- **WHAT YOU WILL DO**
Repeat the material in full. Keep every line exactly as it is.

- **STORED DATA**
Simulation summary

Crystal; Space group; Method; Real part ε_1 of the complex permittivity for 633 nm light; Dielectric loss factor ε″ at 633 nm wavelength
SnTi3B; P6_3/mmc; DFT (r2SCAN); 3.3; 14
La3Ru2Sn7; Cmmm; DFT (r2SCAN); 3.7; 18
SnCuBaSb; Cmcm; r2SCAN+rVV10; -3.0; 14
RhPdPtCu; P4mm; DFT (r2SCAN); -18; 24
GaZn3O4; I-42m; DFT (r2SCAN); -0.59; 0.26
ZnY6Te3Se2; C2/m; r2SCAN+rVV10; 1.9; 7.3
Mg4La; Immm; DFT (r2SCAN); -18; 18
MgPt2Ga; I4/mmm; DFT (r2SCAN); -5.0; 11
CuPt3Mg2; Cmmm; DFT (r2SCAN); -5.3; 16
In2Ca2SrGe; Cmcm; DFT (r2SCAN); 3.7; 20
Ga3MnBa; Pm-3m; DFT (r2SCAN); 6.8; 17
Zn5AuPd; P4/mmm; DFT (r2SCAN); -17; 12
TiNbPd; P4/nmm; DFT (r2SCAN); -2.5; 27
RhSrSi; P4/nmm; r2SCAN+rVV10; -4.0; 10
IrNiY2; P2_1/m; DFT (r2SCAN); -2.5; 26
Mg4Cu2In5; P2/m; DFT (r2SCAN); -31; 17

- **TASK OUTPUT**
Simulation summary

Crystal; Space group; Method; Real part ε_1 of the complex permittivity for 633 nm light; Dielectric loss factor ε″ at 633 nm wavelength
SnTi3B; P6_3/mmc; DFT (r2SCAN); 3.3; 14
La3Ru2Sn7; Cmmm; DFT (r2SCAN); 3.7; 18
SnCuBaSb; Cmcm; r2SCAN+rVV10; -3.0; 14
RhPdPtCu; P4mm; DFT (r2SCAN); -18; 24
GaZn3O4; I-42m; DFT (r2SCAN); -0.59; 0.26
ZnY6Te3Se2; C2/m; r2SCAN+rVV10; 1.9; 7.3
Mg4La; Immm; DFT (r2SCAN); -18; 18
MgPt2Ga; I4/mmm; DFT (r2SCAN); -5.0; 11
CuPt3Mg2; Cmmm; DFT (r2SCAN); -5.3; 16
In2Ca2SrGe; Cmcm; DFT (r2SCAN); 3.7; 20
Ga3MnBa; Pm-3m; DFT (r2SCAN); 6.8; 17
Zn5AuPd; P4/mmm; DFT (r2SCAN); -17; 12
TiNbPd; P4/nmm; DFT (r2SCAN); -2.5; 27
RhSrSi; P4/nmm; r2SCAN+rVV10; -4.0; 10
IrNiY2; P2_1/m; DFT (r2SCAN); -2.5; 26
Mg4Cu2In5; P2/m; DFT (r2SCAN); -31; 17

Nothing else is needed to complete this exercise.